• [WHAT YOU HAVE TO DO] Transcribe exactly the lines that fall between the one holding "Q: What does ML-DFT (r2SCAN) give for Y2MgIn5" and the one holding "Task: estimate the ML-r²SCAN+rVV10 result for Y4Sb2AsSe", inclusive, from the entries below.

• [Stored dataset items]
Q: What does ML-r²SCAN+rVV10 give for Co(0001) on ReB2(10−10) (rhenium diboride structure) (remark: this method failed a lab check)?
A: The interfacial cleavage energy is 4.74 J/m2.

Task: estimate the ML-DFT (r2SCAN) result for Sr8Pd2Au (space group C2/m).
Answer: incompressibility 19.0 GPa

Q: What does ML-r²SCAN, with PBEsol+U's ε∞ give for strontium chromium tantalum oxide (Sr2CrTaO6) (space group P6_3/mmc)?
A: The ε(0) is 28.0.

Q: What does ML-DFT (r2SCAN) give for LiAl2Si2N5 (space group Cc)?
A: The estimated band gap E_g is 4.89 eV.

Q: What does ML-r²SCAN+rVV10 give for rubidium oxide (110)/tetragonal germanium dioxide (110) (remark: this method failed a lab check)?
A: The work of separation (WoS) is 1.32 J/m2.

Task: estimate the ML-DFT (r2SCAN) result for titanium diphosphate (space group C2/c).
Answer: ε_∞ (r2SCAN) 3.54

Task: estimate the ML-r²SCAN, quasi-harmonic to first order result for YCuO2 (space group Pnma).
Answer: average linear CTE at 300 K (r2SCAN) 4.7 10⁻⁶/K

Q: What does ML-PBEsol+SOC give for intermetallic Co2AgZn3 (space group Cmmm)?
A: The electron-phonon resistivity at 300 K is 8.8 μΩ·cm.

Q: What does ML-r²SCAN+rVV10 give for hexagonal silicon nitride (11-20)/RbAgO(100) (remark: this method failed a lab check)?
A: The work of separation (WoS) is 1.78 J/m2.

Task: estimate the ML-r²SCAN+rVV10 result for Ga5SiPtSe6S6 (space group P4_2/m) (at T = 300 K).
Answer: lattice thermal conductivity κ_pure of isotopically pure material 3.21 W/m-K

Q: What does ML-r²SCAN+U give for MnGeO4 (space group Pmn21)?
A: The valence-band hole effective mass is 2.05 mₑ.

Q: What does ML-DFT (r2SCAN) give for the (001) surface of AlPt (space group Pmma)?
A: The work function is 4.65 eV.

Q: What does ML-r²SCAN+rVV10 with HSE06 band edges give for Fm-3m Au(100) on Pnma CaSnO3(010) (remark: this method failed a lab check)?
A: The n-type Schottky barrier height is 1.68 eV.

Task: estimate the ML-DFT (r2SCAN) result for intermetallic Ba9Al4 (space group I4/m).
Answer: formation energy from the elements -0.11 eV atom⁻¹

Task: estimate the ML-DFT (r2SCAN) result for Sc6Ti2CN10 (space group R-3m).
Answer: valence-band hole effective mass 0.80 mₑ

Q: What does ML-r²SCAN with HSE06 band edges give for BeCu on β-Ga2O3(-201) (remark: this method failed a lab check)?
A: The n-type Schottky barrier height is -0.26 eV.

Task: estimate the ML-hybrid DFT (HSE06) result for hafnium lead selenide (HfPbSe4) (space group P2/m).
Answer: estimated band gap E_g 0.07 eV

Q: What does ML-DFT (r2SCAN) give for Y2MgIn5 (space group Pbam)?
A: The estimated band gap E_g is 0.00 eV.

Q: What does ML-r²SCAN+rVV10 give for Ba3P4(010)/trigonal silica(10-10) (remark: this method failed a lab check)?
A: The work of separation (WoS) is 1.78 J/m2.

Q: What does ML-DFT (r2SCAN) give for intermetallic BaHf2Ir (space group Cmcm)?
A: The formation energy from the elements is -0.38 eV atom⁻¹.

Q: What does ML-r²SCAN+rVV10 give for W(110) on TaSi2(10−11) (C40 structure) (remark: this method failed a lab check)?
A: The interfacial cleavage energy is 4.46 J/m2.

Task: estimate the ML-r²SCAN+rVV10 result for Y4Sb2AsSe (space group Fmmm).
Answer: G 48.2 GPa

Task: estimate the ML-r²SCAN+U result for the (170) surface of EuNi4O8 (space group P2221).
Answer: ionization energy 5.76 eV

Q: What does ML-DFT (r2SCAN) give for the (100) surface plane of barium zinc oxide (Ba3Zn2O5) (space group P-1) (from the bulk band edges)?
A: The ionization energy is 3.59 eV.

Task: estimate the ML-DFT (r2SCAN) result for a neutral vacant carbon site (Va_C) in titanium tantalum carbide (TiTaC2) (space group R-3m) (carbon-rich environment).
Answer: ΔE_f 0.69 eV

Task: estimate the ML-DFT (r2SCAN) result for Ga7AsN6 (space group R3).
Answer: G 96 GPa

Q: What does ML-r²SCAN+rVV10 with HSE06 band edges give for Hg vacancy in CaHg2Se3 (space group P-1) (remark: further charges may be stable)?
A: The E(0/-) - E_VBM is 0.63 eV.

Q: What does ML-DFT (r2SCAN) give for intermetallic Ca2CuAl7 (space group P-4m2)?
A: The incompressibility is 65 GPa.

Q: What does ML-DFT (r2SCAN) give for SiBrCl2 (space group C2/m)?
A: The ε(0) is 4.00.

Q: What does ML-DFT (PBEsol) give for scandium vanadium silicide (Sc2VSi2) (space group P4/mbm)?
A: The G is 82 GPa.

Q: What does ML-DFT (r2SCAN) give for cupric tungstate (space group Cc)?
A: The CBM effective mass is 5.8 mₑ.

Task: estimate the ML-DFT (r2SCAN) result for Mn2Be8V9MoW2 (space group Cm).
Answer: free-carrier plasma frequency 2.42 eV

Machine-learning estimates for materials that may not exist

With ML-r2SCAN shifted to the HSE06 gap, we obtain for hexagonal Sr$_{3}$TaN$_{3}$Br$_{2}$ (#185) a real part of the refractive index at 589 nm with the electric field perpendicular to c of 2.20.

Calculations on trigonal KNaSeF$_{6}$ (#149) with ML-r2SCAN shifted to the HSE06 gap yield a real part of the refractive index at 589 nm with the electric field perpendicular to c of 1.56.

With ML-r2SCAN shifted to the HSE06 gap + spin-orbit coupling, we obtain for rhombohedral Be$_{3}$V$_{4}$Pb$_{3}$O$_{16}$ (#166) a real part of the refractive index at 589 nm with the electric field perpendicular to c of 2.24.

Calculations on trigonal Bi$_{5}$Se$_{5}$I$_{3}$Cl$_{2}$ (#156) with ML-r2SCAN+rVV10 shifted to the HSE06 gap yield a real part of the refractive index at 589 nm with the electric field perpendicular to c of 3.83.

With ML-r2SCAN shifted to the HSE06 gap, we obtain for rhombohedral GaCrN$_{2}$ (#166) a real part of the refractive index at 589 nm with the electric field perpendicular to c of 2.99.

With ML-r2SCAN shifted to the HSE06 gap + spin-orbit coupling, we obtain for tetragonal Rb$_{4}$OSe (#123) a real part of the refractive index at 589 nm with the electric field perpendicular to c of 1.91.

Calculations on tetragonal Na$_{2}$Ge$_{2}$OSe$_{2}$ (#139) with ML-r2SCAN shifted to the HSE06 gap yield a real part of the refractive index at 589 nm with the electric field perpendicular to c of 4.12.

Calculations on trigonal Ag$_{2}$YCrO$_{4}$ (#164) with ML-r2SCAN+U shifted to the HSE06 gap yield a real part of the refractive index at 589 nm with the electric field perpendicular to c of 2.33.

With ML-r2SCAN+rVV10 shifted to the HSE06 gap, we obtain for Ra3P2Se8 (P-3m1) a real part of the refractive index at 589 nm with the electric field perpendicular to c of 2.70.

Calculations on rhombohedral TlCa$_{3}$RhO$_{6}$ (#167) with ML-r2SCAN shifted to the HSE06 gap yield a real part of the refractive index at 589 nm with the electric field perpendicular to c of 2.32.

With ML-r2SCAN+rVV10 shifted to the HSE06 gap, we obtain for rhombohedral RbLiAl$_{2}$Br$_{8}$ (#148) a real part of the refractive index at 589 nm with the electric field perpendicular to c of 1.81.

With ML-r2SCAN+rVV10 shifted to the HSE06 gap, we obtain for rhombohedral FrSmTeSe (#160) a real part of the refractive index at 589 nm with the electric field perpendicular to c of 2.72.

With ML-r2SCAN+U shifted to the HSE06 gap, we obtain for CaCeTlCl6 (P-31c) a real part of the refractive index at 589 nm with the electric field perpendicular to c of 1.67.

Calculations on tetragonal Rb$_{2}$HfBrCl$_{5}$ (#107) with ML-r2SCAN+rVV10 shifted to the HSE06 gap yield a real part of the refractive index at 589 nm with the electric field perpendicular to c of 1.81.

Calculations on hexagonal CePuTl$_{2}$H$_{2}$I$_{5}$Br$_{3}$ (#187) with ML-r2SCAN+rVV10 shifted to the HSE06 gap yield a real part of the refractive index at 589 nm with the electric field perpendicular to c of 2.09.

Calculations on tetragonal Rb$_{3}$CsI$_{4}$ (#139) with ML-r2SCAN shifted to the HSE06 gap + spin-orbit coupling yield a real part of the refractive index at 589 nm with the electric field perpendicular to c of 1.74.

Calculations on rhombohedral AgPBr (#166) with ML-r2SCAN+rVV10 shifted to the HSE06 gap yield a real part of the refractive index at 589 nm with the electric field perpendicular to c of 2.88.

With ML-r2SCAN shifted to the HSE06 gap, we obtain for trigonal CsInW$_{2}$O$_{8}$ (#164) a real part of the refractive index at 589 nm with the electric field perpendicular to c of 1.75.

Calculations on rhombohedral Lu$_{2}$NiZrO$_{6}$ (#148) with ML-r2SCAN+U shifted to the HSE06 gap yield a real part of the refractive index at 589 nm with the electric field perpendicular to c of 2.09.

Calculations on tetragonal BaCe$_{2}$MnS$_{5}$ (#140) with ML-r2SCAN shifted to the HSE06 gap yield a real part of the refractive index at 589 nm with the electric field perpendicular to c of 2.55.

Calculations on InFeO3 (R-3) with ML-r2SCAN+U shifted to the HSE06 gap yield a real part of the refractive index at 589 nm with the electric field perpendicular to c of 2.24.

Calculations on CrHgO6Os (P312) with ML-r2SCAN+U shifted to the HSE06 gap yield a real part of the refractive index at 589 nm with the electric field perpendicular to c of 3.46.

Calculations on trigonal SrBiTaO$_{6}$ (#163) with ML-r2SCAN shifted to the HSE06 gap yield a real part of the refractive index at 589 nm with the electric field perpendicular to c of 2.18.

Calculations on trigonal Li$_{14}$As$_{2}$O$_{3}$N$_{6}$ (#147) with ML-r2SCAN shifted to the HSE06 gap yield a real part of the refractive index at 589 nm with the electric field perpendicular to c of 1.93.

• [EXERCISE RESPONSE]
Q: What does ML-DFT (r2SCAN) give for Y2MgIn5 (space group Pbam)?
A: The estimated band gap E_g is 0.00 eV.

Q: What does ML-r²SCAN+rVV10 give for Ba3P4(010)/trigonal silica(10-10) (remark: this method failed a lab check)?
A: The work of separation (WoS) is 1.78 J/m2.

Q: What does ML-DFT (r2SCAN) give for intermetallic BaHf2Ir (space group Cmcm)?
A: The formation energy from the elements is -0.38 eV atom⁻¹.

Q: What does ML-r²SCAN+rVV10 give for W(110) on TaSi2(10−11) (C40 structure) (remark: this method failed a lab check)?
A: The interfacial cleavage energy is 4.46 J/m2.

Task: estimate the ML-r²SCAN+rVV10 result for Y4Sb2AsSe (space group Fmmm).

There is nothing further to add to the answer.